What is needed: Set down again exactly the lines of the listing below that fall between the line holding "4H-SiC(0001) with a W5Si3" and the line holding "AlGaN2(000-1) with a", inclusive.

Supplied data:
^^^^^^^^^^^^^^^^
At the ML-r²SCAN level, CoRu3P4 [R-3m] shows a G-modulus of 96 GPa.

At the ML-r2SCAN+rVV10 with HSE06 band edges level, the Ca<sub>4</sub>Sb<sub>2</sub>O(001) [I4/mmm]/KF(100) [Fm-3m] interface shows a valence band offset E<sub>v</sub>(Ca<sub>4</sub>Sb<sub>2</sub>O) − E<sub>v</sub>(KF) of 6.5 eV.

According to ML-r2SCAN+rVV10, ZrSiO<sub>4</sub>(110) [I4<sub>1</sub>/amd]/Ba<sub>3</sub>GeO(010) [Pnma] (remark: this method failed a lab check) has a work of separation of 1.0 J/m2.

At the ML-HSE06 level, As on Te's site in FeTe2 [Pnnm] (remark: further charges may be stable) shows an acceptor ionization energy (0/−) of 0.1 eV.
^^^^^^^^^^^^^^^^
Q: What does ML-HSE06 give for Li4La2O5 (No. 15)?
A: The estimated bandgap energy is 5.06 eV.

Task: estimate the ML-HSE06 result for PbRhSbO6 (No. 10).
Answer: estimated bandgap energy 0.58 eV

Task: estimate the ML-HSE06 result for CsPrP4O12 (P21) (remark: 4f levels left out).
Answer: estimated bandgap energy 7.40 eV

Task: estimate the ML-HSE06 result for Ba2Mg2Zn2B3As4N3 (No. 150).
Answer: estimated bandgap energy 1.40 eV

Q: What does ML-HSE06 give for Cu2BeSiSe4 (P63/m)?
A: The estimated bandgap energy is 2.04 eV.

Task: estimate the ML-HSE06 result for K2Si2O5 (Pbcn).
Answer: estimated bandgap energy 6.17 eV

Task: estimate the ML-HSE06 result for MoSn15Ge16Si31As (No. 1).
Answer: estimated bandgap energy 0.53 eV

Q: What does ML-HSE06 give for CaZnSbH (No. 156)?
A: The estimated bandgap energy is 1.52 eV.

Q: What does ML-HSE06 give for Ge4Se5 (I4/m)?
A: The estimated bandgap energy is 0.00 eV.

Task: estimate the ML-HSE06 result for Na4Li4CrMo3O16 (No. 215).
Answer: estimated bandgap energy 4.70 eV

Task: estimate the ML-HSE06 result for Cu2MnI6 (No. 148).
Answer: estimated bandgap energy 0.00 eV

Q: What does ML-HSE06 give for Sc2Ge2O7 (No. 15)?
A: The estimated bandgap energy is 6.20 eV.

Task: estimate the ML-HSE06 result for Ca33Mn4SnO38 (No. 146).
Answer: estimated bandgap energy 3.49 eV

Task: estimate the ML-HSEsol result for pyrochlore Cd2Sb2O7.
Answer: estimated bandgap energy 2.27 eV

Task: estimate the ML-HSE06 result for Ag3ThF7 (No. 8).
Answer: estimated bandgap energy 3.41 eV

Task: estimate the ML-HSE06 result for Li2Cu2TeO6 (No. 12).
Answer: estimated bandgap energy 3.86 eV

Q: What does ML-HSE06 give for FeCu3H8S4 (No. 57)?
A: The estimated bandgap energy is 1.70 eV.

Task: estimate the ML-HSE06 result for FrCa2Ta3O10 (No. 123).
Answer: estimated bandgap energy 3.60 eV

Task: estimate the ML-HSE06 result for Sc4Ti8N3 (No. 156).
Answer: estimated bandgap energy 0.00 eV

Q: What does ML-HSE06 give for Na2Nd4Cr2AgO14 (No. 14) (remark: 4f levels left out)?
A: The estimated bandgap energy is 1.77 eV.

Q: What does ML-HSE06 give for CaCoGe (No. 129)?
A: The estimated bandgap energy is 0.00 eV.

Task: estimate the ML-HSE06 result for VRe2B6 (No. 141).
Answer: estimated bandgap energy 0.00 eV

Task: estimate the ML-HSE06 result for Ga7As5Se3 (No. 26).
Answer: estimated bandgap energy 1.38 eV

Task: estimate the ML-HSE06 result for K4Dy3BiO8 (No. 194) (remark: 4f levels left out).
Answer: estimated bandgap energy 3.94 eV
^^^^^^^^^^^^^^^^
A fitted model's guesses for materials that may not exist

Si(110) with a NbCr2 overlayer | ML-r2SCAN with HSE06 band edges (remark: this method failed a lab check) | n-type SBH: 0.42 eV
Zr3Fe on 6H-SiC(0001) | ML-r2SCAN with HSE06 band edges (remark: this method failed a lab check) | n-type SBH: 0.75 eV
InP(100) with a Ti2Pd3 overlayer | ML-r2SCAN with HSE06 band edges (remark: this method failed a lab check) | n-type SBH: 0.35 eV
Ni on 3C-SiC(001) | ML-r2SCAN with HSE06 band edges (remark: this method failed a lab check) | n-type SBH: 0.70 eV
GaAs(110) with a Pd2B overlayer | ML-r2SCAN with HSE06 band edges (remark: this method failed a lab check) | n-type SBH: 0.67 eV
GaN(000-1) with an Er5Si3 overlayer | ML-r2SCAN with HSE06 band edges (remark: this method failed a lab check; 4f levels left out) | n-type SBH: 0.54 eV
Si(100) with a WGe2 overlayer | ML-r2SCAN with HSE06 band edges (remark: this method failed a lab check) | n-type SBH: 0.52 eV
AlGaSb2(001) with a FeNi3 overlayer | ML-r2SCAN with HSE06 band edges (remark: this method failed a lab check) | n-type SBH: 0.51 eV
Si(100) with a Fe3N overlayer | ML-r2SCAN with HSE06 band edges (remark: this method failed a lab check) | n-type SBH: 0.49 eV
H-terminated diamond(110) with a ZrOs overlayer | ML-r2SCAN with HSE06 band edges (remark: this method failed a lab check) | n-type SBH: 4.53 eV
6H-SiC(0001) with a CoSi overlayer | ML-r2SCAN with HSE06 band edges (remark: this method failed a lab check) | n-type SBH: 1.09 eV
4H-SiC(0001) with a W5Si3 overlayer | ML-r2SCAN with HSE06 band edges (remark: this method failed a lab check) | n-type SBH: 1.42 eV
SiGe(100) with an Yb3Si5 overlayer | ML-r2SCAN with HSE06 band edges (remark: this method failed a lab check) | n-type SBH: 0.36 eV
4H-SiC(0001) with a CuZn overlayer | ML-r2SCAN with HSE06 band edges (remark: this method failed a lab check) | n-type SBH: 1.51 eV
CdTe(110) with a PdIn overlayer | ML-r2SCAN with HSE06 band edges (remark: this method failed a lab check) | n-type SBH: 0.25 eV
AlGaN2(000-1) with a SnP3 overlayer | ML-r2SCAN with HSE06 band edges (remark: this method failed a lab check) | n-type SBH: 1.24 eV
^^^^^^^^^^^^^^^^
Answer for the task:
4H-SiC(0001) with a W5Si3 overlayer | ML-r2SCAN with HSE06 band edges (remark: this method failed a lab check) | n-type SBH: 1.42 eV
SiGe(100) with an Yb3Si5 overlayer | ML-r2SCAN with HSE06 band edges (remark: this method failed a lab check) | n-type SBH: 0.36 eV
4H-SiC(0001) with a CuZn overlayer | ML-r2SCAN with HSE06 band edges (remark: this method failed a lab check) | n-type SBH: 1.51 eV
CdTe(110) with a PdIn overlayer | ML-r2SCAN with HSE06 band edges (remark: this method failed a lab check) | n-type SBH: 0.25 eV
AlGaN2(000-1) with a SnP3 overlayer | ML-r2SCAN with HSE06 band edges (remark: this method failed a lab check) | n-type SBH: 1.24 eV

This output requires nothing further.